### The problem
From the data below, return the exact lines starting at the line containing "H36 0.00076 -0.00044 0.00044" and ending at the line containing "Zn8 -0.00061 -0.00049 0.00034", both included, and nothing else.

(Stored data)
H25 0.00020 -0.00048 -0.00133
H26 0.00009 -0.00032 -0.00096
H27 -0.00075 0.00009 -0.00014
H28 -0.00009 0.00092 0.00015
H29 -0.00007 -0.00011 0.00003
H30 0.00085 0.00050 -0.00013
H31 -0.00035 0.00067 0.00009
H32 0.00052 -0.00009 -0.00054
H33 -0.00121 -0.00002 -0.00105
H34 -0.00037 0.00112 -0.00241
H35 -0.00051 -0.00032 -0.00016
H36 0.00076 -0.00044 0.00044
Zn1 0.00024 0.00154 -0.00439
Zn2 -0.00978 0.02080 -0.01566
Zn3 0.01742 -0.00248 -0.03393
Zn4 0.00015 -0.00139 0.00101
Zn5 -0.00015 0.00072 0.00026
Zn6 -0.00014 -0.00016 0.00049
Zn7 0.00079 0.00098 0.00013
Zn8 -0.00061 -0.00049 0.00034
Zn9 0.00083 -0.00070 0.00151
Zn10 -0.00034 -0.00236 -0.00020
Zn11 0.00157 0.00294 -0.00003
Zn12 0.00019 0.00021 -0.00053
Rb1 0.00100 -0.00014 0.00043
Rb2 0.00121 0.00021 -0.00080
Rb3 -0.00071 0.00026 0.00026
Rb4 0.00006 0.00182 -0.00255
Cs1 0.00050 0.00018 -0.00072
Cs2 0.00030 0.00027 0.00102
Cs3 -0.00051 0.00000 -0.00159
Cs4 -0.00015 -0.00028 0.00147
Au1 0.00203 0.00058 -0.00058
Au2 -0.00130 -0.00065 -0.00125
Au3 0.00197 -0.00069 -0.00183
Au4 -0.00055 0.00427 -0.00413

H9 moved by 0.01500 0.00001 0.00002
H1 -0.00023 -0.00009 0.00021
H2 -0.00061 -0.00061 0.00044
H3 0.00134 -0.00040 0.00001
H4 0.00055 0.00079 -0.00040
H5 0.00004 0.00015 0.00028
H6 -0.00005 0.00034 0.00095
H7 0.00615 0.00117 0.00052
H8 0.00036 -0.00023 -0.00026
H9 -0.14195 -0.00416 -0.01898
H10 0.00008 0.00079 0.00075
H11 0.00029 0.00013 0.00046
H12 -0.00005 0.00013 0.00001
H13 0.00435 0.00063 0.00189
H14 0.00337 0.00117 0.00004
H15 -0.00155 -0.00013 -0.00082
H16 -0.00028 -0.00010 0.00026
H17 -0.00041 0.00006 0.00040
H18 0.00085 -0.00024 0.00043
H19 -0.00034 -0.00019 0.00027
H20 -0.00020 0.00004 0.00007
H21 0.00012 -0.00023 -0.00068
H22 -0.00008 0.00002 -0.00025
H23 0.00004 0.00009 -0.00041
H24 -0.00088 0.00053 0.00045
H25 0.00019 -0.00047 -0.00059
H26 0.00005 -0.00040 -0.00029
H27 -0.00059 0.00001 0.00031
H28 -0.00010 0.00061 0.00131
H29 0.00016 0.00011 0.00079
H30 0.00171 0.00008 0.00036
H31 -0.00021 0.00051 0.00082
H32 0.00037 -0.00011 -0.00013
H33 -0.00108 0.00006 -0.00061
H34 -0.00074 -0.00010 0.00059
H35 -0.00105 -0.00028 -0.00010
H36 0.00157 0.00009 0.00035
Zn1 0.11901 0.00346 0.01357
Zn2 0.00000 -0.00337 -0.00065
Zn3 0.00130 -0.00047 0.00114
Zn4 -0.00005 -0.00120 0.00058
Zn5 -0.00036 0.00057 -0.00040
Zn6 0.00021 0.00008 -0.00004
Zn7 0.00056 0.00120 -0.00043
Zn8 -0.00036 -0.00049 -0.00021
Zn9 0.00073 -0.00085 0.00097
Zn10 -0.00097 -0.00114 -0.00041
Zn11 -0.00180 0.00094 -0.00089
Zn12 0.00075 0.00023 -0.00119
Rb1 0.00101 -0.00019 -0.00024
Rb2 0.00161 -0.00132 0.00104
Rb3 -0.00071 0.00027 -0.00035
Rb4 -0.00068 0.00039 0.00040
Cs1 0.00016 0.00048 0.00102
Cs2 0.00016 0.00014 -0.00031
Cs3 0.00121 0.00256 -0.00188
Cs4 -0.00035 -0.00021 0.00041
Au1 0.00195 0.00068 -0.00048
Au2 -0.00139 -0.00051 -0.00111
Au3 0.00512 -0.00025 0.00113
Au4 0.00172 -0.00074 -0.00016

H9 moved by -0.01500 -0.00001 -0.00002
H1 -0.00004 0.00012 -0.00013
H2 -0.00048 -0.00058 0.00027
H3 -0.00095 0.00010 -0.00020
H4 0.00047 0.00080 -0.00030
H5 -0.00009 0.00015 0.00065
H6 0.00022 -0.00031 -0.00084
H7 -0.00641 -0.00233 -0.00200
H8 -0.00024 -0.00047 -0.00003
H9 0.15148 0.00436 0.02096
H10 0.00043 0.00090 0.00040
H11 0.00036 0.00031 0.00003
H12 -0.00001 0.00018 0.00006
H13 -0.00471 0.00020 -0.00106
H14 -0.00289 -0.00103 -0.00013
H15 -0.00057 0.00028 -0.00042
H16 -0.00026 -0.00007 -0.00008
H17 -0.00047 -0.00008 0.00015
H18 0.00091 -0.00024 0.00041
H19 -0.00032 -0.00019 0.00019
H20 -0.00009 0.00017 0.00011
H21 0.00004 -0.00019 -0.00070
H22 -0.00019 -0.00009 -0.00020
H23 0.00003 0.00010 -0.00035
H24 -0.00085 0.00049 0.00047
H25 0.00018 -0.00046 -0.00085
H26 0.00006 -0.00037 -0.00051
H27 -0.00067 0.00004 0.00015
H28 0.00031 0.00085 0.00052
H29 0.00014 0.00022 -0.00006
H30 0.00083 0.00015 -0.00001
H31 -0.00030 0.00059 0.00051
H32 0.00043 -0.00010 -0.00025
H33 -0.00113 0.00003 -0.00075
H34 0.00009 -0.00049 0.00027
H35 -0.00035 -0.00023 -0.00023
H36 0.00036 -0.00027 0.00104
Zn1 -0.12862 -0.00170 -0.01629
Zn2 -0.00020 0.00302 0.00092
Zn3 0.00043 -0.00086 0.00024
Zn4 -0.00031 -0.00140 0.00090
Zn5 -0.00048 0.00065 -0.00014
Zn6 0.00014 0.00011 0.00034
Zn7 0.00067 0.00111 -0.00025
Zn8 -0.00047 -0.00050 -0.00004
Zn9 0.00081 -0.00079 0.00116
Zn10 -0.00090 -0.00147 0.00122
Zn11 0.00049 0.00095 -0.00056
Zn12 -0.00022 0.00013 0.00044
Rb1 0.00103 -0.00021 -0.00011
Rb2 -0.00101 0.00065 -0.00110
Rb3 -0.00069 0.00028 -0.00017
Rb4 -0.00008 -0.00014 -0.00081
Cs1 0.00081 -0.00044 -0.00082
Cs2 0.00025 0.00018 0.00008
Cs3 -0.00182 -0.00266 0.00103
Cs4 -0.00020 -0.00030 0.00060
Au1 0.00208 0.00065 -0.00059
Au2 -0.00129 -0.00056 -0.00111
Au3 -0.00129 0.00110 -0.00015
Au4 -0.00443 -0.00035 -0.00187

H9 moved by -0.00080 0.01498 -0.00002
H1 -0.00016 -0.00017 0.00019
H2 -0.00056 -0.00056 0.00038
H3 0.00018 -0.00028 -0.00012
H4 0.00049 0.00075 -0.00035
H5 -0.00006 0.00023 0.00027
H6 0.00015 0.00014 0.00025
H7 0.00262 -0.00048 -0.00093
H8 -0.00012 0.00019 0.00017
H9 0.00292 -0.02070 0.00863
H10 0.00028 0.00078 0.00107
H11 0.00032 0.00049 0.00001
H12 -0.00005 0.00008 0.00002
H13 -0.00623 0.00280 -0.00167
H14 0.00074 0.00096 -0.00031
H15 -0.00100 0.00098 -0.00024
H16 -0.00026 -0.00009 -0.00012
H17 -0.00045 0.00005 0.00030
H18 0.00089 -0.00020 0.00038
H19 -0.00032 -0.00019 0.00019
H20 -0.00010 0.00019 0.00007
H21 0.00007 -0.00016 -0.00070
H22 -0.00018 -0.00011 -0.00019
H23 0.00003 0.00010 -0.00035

### Reply to the task
H36 0.00076 -0.00044 0.00044
Zn1 0.00024 0.00154 -0.00439
Zn2 -0.00978 0.02080 -0.01566
Zn3 0.01742 -0.00248 -0.03393
Zn4 0.00015 -0.00139 0.00101
Zn5 -0.00015 0.00072 0.00026
Zn6 -0.00014 -0.00016 0.00049
Zn7 0.00079 0.00098 0.00013
Zn8 -0.00061 -0.00049 0.00034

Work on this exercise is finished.